» **EXERCISE INSTRUCTIONS**
Repeat exactly, and only, the lines of the entries below from the one with "3.342 Bohr magnetons" through the one with "0.675 states/eV per atom", both ends included.

##### GIVEN RECORDS

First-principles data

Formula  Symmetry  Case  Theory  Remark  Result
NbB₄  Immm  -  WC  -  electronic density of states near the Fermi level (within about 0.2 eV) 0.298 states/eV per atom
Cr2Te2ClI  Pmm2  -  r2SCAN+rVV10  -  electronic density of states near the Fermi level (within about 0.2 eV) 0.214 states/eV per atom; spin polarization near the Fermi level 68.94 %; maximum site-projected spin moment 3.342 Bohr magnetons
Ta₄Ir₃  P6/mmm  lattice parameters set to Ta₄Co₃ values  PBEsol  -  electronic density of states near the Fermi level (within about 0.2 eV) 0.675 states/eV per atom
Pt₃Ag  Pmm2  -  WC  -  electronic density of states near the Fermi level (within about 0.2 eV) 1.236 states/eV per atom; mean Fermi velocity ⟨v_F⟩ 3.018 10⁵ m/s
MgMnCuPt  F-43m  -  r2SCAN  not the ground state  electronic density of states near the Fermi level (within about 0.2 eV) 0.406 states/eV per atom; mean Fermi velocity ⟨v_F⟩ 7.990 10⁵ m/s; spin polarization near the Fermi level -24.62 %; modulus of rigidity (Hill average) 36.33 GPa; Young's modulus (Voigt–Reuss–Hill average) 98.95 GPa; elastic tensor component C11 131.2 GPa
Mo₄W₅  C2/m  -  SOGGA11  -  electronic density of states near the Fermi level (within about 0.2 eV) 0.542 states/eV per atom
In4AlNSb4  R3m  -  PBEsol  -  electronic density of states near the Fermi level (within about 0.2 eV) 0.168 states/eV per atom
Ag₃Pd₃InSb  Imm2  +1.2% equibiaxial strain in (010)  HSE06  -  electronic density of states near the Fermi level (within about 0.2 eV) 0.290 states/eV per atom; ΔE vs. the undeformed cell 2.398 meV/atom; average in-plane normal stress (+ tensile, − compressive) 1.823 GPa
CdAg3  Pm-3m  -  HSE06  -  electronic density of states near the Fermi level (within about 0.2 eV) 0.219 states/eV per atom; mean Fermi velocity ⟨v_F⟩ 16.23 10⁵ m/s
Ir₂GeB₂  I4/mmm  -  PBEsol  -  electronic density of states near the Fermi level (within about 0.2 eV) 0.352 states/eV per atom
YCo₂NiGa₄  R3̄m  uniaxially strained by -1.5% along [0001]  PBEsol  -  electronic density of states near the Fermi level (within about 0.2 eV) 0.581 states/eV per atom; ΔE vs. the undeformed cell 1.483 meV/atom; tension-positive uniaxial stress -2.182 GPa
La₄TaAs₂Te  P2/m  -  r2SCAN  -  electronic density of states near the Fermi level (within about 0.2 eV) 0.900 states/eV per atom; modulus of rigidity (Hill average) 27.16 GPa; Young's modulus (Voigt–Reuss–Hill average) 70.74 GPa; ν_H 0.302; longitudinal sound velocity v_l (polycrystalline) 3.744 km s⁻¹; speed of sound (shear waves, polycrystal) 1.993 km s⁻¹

##########
##### GIVEN RECORDS

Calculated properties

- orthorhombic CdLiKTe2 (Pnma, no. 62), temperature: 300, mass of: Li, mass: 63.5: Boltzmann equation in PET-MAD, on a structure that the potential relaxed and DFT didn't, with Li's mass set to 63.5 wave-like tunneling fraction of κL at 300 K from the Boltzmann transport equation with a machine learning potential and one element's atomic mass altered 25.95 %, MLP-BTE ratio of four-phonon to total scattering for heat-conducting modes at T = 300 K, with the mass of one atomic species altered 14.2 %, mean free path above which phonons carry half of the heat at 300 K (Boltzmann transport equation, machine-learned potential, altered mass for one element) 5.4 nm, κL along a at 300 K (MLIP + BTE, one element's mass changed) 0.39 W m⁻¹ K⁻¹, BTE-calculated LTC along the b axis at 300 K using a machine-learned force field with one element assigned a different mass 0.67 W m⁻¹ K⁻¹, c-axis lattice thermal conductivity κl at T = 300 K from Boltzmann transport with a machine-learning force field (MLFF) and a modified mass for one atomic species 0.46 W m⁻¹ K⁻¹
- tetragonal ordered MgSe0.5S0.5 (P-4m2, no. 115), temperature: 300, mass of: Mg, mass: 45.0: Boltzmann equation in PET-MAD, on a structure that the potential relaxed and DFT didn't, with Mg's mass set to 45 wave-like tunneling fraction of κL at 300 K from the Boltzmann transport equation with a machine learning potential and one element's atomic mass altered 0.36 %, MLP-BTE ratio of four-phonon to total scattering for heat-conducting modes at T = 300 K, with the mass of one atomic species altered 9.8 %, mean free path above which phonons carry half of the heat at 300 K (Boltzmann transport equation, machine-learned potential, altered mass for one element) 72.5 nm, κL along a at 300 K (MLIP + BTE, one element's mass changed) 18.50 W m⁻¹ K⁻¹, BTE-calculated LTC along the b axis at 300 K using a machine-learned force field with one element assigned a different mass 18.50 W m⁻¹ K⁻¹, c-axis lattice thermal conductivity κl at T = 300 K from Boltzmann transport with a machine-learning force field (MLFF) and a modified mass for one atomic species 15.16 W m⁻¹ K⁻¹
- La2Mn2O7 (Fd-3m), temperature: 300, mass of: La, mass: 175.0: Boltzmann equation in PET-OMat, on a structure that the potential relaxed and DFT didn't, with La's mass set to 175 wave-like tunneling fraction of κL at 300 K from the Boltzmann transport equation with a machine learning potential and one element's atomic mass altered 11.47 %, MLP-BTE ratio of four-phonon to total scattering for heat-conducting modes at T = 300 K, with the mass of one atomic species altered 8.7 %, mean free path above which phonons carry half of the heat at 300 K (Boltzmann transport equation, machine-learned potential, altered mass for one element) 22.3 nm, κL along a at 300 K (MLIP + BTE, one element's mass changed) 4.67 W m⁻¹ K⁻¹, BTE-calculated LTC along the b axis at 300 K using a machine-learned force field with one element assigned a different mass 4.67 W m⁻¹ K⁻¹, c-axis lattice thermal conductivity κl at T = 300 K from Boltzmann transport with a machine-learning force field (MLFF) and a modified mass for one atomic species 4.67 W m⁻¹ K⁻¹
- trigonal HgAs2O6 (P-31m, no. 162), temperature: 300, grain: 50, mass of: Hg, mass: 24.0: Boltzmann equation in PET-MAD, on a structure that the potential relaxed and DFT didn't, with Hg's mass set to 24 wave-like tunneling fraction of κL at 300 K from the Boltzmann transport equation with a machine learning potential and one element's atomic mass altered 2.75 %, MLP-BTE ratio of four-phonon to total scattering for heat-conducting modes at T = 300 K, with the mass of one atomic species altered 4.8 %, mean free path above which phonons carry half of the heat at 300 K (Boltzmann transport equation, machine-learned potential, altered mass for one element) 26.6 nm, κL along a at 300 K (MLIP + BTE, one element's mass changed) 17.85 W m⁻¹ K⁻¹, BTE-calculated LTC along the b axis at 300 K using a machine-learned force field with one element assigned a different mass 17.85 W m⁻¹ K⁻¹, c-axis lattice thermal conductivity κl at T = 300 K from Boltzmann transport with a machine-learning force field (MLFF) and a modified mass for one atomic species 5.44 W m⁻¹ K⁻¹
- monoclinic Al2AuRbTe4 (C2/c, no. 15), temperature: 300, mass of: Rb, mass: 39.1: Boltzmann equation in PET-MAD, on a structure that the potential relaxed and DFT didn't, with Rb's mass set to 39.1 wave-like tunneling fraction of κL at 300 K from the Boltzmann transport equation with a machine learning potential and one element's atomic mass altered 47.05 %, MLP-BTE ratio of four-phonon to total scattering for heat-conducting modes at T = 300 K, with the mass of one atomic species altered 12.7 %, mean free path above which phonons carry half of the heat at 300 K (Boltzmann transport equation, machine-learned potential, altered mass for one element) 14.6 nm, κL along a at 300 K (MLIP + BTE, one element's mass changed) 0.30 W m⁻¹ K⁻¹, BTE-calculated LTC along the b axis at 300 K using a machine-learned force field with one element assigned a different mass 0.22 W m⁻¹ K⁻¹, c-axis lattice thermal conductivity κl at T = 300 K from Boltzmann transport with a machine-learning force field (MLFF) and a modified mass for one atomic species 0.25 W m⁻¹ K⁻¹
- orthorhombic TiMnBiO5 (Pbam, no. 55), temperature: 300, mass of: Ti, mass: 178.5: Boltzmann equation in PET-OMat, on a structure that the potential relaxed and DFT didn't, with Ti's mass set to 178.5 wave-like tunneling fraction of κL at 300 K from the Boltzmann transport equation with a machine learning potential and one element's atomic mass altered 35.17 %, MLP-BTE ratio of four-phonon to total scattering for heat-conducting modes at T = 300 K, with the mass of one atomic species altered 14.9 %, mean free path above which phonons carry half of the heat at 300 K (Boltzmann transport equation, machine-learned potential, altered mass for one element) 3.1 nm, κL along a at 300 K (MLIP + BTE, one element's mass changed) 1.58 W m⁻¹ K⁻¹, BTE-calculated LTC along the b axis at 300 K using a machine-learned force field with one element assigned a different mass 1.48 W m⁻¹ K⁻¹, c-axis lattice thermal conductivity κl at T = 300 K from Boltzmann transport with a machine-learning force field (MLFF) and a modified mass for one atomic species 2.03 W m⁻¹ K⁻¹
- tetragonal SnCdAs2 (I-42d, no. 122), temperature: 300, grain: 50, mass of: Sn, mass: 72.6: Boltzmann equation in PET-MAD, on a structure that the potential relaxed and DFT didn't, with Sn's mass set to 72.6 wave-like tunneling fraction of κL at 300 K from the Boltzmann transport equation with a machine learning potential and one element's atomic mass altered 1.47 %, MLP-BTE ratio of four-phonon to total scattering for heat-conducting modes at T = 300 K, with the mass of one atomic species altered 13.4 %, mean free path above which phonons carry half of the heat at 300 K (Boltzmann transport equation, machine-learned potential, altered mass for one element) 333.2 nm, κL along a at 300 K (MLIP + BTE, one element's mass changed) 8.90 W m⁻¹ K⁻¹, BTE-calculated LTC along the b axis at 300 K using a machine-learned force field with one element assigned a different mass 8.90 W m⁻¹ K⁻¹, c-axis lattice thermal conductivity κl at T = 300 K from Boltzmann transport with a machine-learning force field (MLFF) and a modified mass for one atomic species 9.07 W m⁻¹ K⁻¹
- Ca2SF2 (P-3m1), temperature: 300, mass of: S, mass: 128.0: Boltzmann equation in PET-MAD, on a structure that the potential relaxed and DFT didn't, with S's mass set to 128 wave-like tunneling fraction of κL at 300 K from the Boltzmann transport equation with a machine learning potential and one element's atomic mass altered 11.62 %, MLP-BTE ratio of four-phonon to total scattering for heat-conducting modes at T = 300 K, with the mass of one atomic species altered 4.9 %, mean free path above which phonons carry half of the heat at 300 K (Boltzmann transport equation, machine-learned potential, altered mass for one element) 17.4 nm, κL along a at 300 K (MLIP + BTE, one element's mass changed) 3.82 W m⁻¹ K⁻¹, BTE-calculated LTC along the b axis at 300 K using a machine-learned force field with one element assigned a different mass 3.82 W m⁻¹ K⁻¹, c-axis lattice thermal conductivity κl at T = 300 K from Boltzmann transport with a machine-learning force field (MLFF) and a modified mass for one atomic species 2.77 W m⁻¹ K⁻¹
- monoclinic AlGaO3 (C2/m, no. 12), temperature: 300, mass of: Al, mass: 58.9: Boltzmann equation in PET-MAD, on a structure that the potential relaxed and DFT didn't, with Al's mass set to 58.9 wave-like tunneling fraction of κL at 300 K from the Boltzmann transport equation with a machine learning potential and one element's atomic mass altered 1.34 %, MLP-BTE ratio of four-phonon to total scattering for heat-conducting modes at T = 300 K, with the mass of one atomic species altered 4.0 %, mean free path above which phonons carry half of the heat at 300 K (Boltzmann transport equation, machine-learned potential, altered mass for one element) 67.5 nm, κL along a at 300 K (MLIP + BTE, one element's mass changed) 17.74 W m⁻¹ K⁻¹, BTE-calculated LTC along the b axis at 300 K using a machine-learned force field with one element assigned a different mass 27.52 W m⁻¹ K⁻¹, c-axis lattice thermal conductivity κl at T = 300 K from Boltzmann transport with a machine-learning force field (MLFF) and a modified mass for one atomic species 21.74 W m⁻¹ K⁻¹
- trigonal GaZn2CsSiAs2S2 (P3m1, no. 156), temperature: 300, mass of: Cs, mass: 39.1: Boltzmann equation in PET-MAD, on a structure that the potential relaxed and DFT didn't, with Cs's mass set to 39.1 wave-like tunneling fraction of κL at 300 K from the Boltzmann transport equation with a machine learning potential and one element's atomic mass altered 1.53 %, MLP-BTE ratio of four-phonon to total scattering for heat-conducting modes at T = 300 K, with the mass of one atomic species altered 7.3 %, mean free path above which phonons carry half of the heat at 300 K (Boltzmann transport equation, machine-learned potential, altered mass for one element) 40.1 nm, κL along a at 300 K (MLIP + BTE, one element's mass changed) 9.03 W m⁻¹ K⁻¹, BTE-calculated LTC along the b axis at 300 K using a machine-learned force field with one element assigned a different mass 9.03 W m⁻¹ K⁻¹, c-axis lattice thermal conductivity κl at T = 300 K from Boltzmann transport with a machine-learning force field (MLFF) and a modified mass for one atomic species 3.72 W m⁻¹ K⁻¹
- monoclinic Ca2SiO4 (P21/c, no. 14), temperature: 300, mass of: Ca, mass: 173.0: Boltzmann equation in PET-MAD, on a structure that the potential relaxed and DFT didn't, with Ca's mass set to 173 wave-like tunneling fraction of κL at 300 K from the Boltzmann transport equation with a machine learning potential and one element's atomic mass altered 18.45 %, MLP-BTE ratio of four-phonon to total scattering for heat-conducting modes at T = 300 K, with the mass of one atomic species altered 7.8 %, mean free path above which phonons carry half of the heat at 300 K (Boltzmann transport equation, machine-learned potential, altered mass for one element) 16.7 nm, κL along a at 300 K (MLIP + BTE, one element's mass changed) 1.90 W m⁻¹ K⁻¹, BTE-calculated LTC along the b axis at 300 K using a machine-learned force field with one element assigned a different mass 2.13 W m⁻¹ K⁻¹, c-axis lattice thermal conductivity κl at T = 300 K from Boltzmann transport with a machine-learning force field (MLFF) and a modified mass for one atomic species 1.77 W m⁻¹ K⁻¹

##########

» **TASK ANSWER**
Cr2Te2ClI  Pmm2  -  r2SCAN+rVV10  -  electronic density of states near the Fermi level (within about 0.2 eV) 0.214 states/eV per atom; spin polarization near the Fermi level 68.94 %; maximum site-projected spin moment 3.342 Bohr magnetons
Ta₄Ir₃  P6/mmm  lattice parameters set to Ta₄Co₃ values  PBEsol  -  electronic density of states near the Fermi level (within about 0.2 eV) 0.675 states/eV per atom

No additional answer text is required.